- PROBLEM:
Gather all lines in the records below that include the word "Immm".
:: DATASET CONTENT ::
{"formula": "triclinic potassium beryllium oxide (K4BeO3)", "sg": "P-1, triclinic", "xc": "r²SCAN", "energy separation between the two highest valence bands [eV]": 0.01}
{"formula": "orthorhombic calcium indium oxide (Ca3In2O6)", "sg": "Pmc21, orthorhombic", "xc": "r²SCAN", "energy separation between the two highest valence bands [eV]": 0.00}
{"formula": "C24H22K2O12P4", "sg": "P-1", "xc": "r²SCAN+rVV10", "energy separation between the two highest valence bands [eV]": 0.12}
{"formula": "monoclinic C4H9B5La2O15", "sg": "Cc, monoclinic", "xc": "r²SCAN+rVV10", "energy separation between the two highest valence bands [eV]": 0.00}
{"formula": "monoclinic bismuth titanium tantalum oxide (Bi3TiTaO9)", "sg": "P21, monoclinic", "xc": "r²SCAN", "energy separation between the two highest valence bands [eV]": 0.17}
{"formula": "YCuS2", "sg": "P-421m", "xc": "r²SCAN", "energy separation between the two highest valence bands [eV]": 0.00}
{"formula": "alpha-Pb3V2O8", "sg": "C2", "xc": "r²SCAN", "energy separation between the two highest valence bands [eV]": 0.61}
{"formula": "orthorhombic PdCs2I2Cl2", "sg": "Pmm2, orthorhombic", "xc": "r²SCAN+rVV10", "energy separation between the two highest valence bands [eV]": 0.00}
{"formula": "AgBiW2O8", "sg": "C2/m", "xc": "r²SCAN", "energy separation between the two highest valence bands [eV]": 0.02}
{"formula": "monoclinic AuSCl5", "sg": "P21/c, monoclinic", "xc": "r²SCAN+rVV10", "energy separation between the two highest valence bands [eV]": 0.00}
{"formula": "AgGeNbO5", "sg": "C2/c", "xc": "r²SCAN", "energy separation between the two highest valence bands [eV]": 0.06}
{"formula": "Cs2NaIrF6", "sg": "R-3m", "xc": "r²SCAN", "energy separation between the two highest valence bands [eV]": 0.00}
{"formula": "monoclinic HoDyO2Te", "sg": "P21/m, monoclinic", "xc": "r²SCAN", "energy separation between the two highest valence bands [eV]": 0.24}
{"formula": "monoclinic GeSCl", "sg": "Cm, monoclinic", "xc": "r²SCAN+rVV10", "energy separation between the two highest valence bands [eV]": 0.77}
{"formula": "orthorhombic SiO2", "sg": "C2221, orthorhombic", "xc": "r²SCAN", "energy separation between the two highest valence bands [eV]": 0.05}
{"formula": "Ba3InB9O18", "sg": "P63/m", "xc": "r²SCAN", "energy separation between the two highest valence bands [eV]": 0.00}
{"formula": "tetragonal cesium aluminum hydride (Cs5AlH8)", "sg": "I-4, tetragonal", "xc": "r²SCAN+rVV10", "energy separation between the two highest valence bands [eV]": 0.00}
{"formula": "Sr2GaAlS5", "sg": "Cmc21", "xc": "r²SCAN", "energy separation between the two highest valence bands [eV]": 0.00}
{"formula": "orthorhombic C6H3Br3N2", "sg": "Pca21, orthorhombic", "xc": "r²SCAN+rVV10", "energy separation between the two highest valence bands [eV]": 0.00}
{"formula": "monoclinic sodium barium actinium telluride (NaBa2AcTe4)", "sg": "P2/m, monoclinic", "xc": "r²SCAN+rVV10", "energy separation between the two highest valence bands [eV]": 0.00}
{"formula": "trigonal sodium lithium rhodium hydride (Na2LiRhH6)", "sg": "P-3m1, trigonal", "xc": "r²SCAN", "energy separation between the two highest valence bands [eV]": 0.00}
{"formula": "BaSr2ZrO5", "sg": "Immm", "xc": "r²SCAN", "energy separation between the two highest valence bands [eV]": 0.00}
{"formula": "monoclinic C6H8N2OS", "sg": "P21/c, monoclinic", "xc": "r²SCAN+rVV10", "energy separation between the two highest valence bands [eV]": 0.00}
{"formula": "rhombohedral thallium scandium hafnium sulfide (Tl3Sc3HfS8)", "sg": "R-3m, rhombohedral", "xc": "r²SCAN", "energy separation between the two highest valence bands [eV]": 0.62}
{"formula": "triclinic C8H12ClCu", "sg": "P-1, triclinic", "xc": "r²SCAN+rVV10", "energy separation between the two highest valence bands [eV]": 0.00}
{"formula": "half-Heusler FeTaSb", "xc": "r²SCAN", "energy separation between the two highest valence bands [eV]": 0.00}
{"formula": "Rh2O3(II)", "xc": "r²SCAN", "energy separation between the two highest valence bands [eV]": 0.01}
{"formula": "rhombohedral potassium thallium gallium fluoride (K2TlGa3F12)", "sg": "R-3m, rhombohedral", "xc": "r²SCAN", "energy separation between the two highest valence bands [eV]": 1.85}
{"formula": "orthorhombic Cu5PS4Cl2", "sg": "Amm2, orthorhombic", "xc": "r²SCAN", "energy separation between the two highest valence bands [eV]": 0.02}
{"formula": "K3CeY3Se8", "sg": "R-3m", "xc": "r²SCAN+rVV10", "energy separation between the two highest valence bands [eV]": 0.00}
{"formula": "orthorhombic barium calcium fluoride (Ba2CaF6)", "sg": "Immm, orthorhombic", "xc": "r²SCAN", "energy separation between the two highest valence bands [eV]": 0.00}
{"formula": "monoclinic cesium thulium scandium telluride (Cs3TmSc2Te6)", "sg": "C2/m, monoclinic", "xc": "r²SCAN+rVV10", "energy separation between the two highest valence bands [eV]": 0.00}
:::
- SOLUTION TO THIS EXERCISE:
{"formula": "BaSr2ZrO5", "sg": "Immm", "xc": "r²SCAN", "energy separation between the two highest valence bands [eV]": 0.00}
{"formula": "orthorhombic barium calcium fluoride (Ba2CaF6)", "sg": "Immm, orthorhombic", "xc": "r²SCAN", "energy separation between the two highest valence bands [eV]": 0.00}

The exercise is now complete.